**Exercise description:** All the data should come back exactly as it was given.

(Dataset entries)
▽

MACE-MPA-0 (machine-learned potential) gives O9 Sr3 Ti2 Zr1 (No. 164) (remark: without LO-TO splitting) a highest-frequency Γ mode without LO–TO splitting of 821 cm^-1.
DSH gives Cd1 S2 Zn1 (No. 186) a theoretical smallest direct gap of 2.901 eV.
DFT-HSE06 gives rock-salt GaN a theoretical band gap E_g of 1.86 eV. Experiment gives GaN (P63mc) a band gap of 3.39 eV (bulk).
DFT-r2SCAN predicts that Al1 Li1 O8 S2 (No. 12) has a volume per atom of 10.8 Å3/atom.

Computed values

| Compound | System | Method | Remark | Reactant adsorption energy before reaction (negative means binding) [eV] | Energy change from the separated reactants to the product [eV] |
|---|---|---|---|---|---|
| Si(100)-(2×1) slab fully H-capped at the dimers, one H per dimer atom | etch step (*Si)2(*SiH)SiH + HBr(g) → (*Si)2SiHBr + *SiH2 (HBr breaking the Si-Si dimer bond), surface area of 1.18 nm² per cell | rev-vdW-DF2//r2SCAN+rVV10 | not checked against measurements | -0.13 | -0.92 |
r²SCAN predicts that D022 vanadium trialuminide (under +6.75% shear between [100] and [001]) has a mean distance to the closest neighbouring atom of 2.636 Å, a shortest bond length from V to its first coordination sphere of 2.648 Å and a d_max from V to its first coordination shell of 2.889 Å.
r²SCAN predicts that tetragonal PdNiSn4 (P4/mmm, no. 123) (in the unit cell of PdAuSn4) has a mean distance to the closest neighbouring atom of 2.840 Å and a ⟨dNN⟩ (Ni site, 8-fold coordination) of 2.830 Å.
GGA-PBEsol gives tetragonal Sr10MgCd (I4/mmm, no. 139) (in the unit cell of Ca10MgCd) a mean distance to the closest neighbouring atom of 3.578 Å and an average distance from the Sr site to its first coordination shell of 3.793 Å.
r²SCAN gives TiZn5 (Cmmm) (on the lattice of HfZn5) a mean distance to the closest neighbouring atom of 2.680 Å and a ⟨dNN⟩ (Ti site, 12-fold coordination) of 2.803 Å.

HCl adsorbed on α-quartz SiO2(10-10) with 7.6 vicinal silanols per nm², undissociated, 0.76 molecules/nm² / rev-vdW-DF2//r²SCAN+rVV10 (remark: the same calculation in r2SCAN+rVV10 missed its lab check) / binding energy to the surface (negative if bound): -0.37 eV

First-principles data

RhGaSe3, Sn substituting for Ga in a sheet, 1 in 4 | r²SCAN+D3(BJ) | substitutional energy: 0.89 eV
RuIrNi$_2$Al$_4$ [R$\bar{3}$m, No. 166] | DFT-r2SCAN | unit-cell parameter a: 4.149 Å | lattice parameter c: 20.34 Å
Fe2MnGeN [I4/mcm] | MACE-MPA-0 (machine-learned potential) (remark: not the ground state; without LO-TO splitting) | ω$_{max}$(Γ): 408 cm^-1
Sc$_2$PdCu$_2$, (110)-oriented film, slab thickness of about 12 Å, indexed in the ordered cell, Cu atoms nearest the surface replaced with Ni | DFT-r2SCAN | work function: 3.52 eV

△

**Result of the exercise:**
MACE-MPA-0 (machine-learned potential) gives O9 Sr3 Ti2 Zr1 (No. 164) (remark: without LO-TO splitting) a highest-frequency Γ mode without LO–TO splitting of 821 cm^-1.
DSH gives Cd1 S2 Zn1 (No. 186) a theoretical smallest direct gap of 2.901 eV.
DFT-HSE06 gives rock-salt GaN a theoretical band gap E_g of 1.86 eV. Experiment gives GaN (P63mc) a band gap of 3.39 eV (bulk).
DFT-r2SCAN predicts that Al1 Li1 O8 S2 (No. 12) has a volume per atom of 10.8 Å3/atom.

Computed values

| Compound | System | Method | Remark | Reactant adsorption energy before reaction (negative means binding) [eV] | Energy change from the separated reactants to the product [eV] |
|---|---|---|---|---|---|
| Si(100)-(2×1) slab fully H-capped at the dimers, one H per dimer atom | etch step (*Si)2(*SiH)SiH + HBr(g) → (*Si)2SiHBr + *SiH2 (HBr breaking the Si-Si dimer bond), surface area of 1.18 nm² per cell | rev-vdW-DF2//r2SCAN+rVV10 | not checked against measurements | -0.13 | -0.92 |
r²SCAN predicts that D022 vanadium trialuminide (under +6.75% shear between [100] and [001]) has a mean distance to the closest neighbouring atom of 2.636 Å, a shortest bond length from V to its first coordination sphere of 2.648 Å and a d_max from V to its first coordination shell of 2.889 Å.
r²SCAN predicts that tetragonal PdNiSn4 (P4/mmm, no. 123) (in the unit cell of PdAuSn4) has a mean distance to the closest neighbouring atom of 2.840 Å and a ⟨dNN⟩ (Ni site, 8-fold coordination) of 2.830 Å.
GGA-PBEsol gives tetragonal Sr10MgCd (I4/mmm, no. 139) (in the unit cell of Ca10MgCd) a mean distance to the closest neighbouring atom of 3.578 Å and an average distance from the Sr site to its first coordination shell of 3.793 Å.
r²SCAN gives TiZn5 (Cmmm) (on the lattice of HfZn5) a mean distance to the closest neighbouring atom of 2.680 Å and a ⟨dNN⟩ (Ti site, 12-fold coordination) of 2.803 Å.

HCl adsorbed on α-quartz SiO2(10-10) with 7.6 vicinal silanols per nm², undissociated, 0.76 molecules/nm² / rev-vdW-DF2//r²SCAN+rVV10 (remark: the same calculation in r2SCAN+rVV10 missed its lab check) / binding energy to the surface (negative if bound): -0.37 eV

First-principles data

RhGaSe3, Sn substituting for Ga in a sheet, 1 in 4 | r²SCAN+D3(BJ) | substitutional energy: 0.89 eV
RuIrNi$_2$Al$_4$ [R$\bar{3}$m, No. 166] | DFT-r2SCAN | unit-cell parameter a: 4.149 Å | lattice parameter c: 20.34 Å
Fe2MnGeN [I4/mcm] | MACE-MPA-0 (machine-learned potential) (remark: not the ground state; without LO-TO splitting) | ω$_{max}$(Γ): 408 cm^-1
Sc$_2$PdCu$_2$, (110)-oriented film, slab thickness of about 12 Å, indexed in the ordered cell, Cu atoms nearest the surface replaced with Ni | DFT-r2SCAN | work function: 3.52 eV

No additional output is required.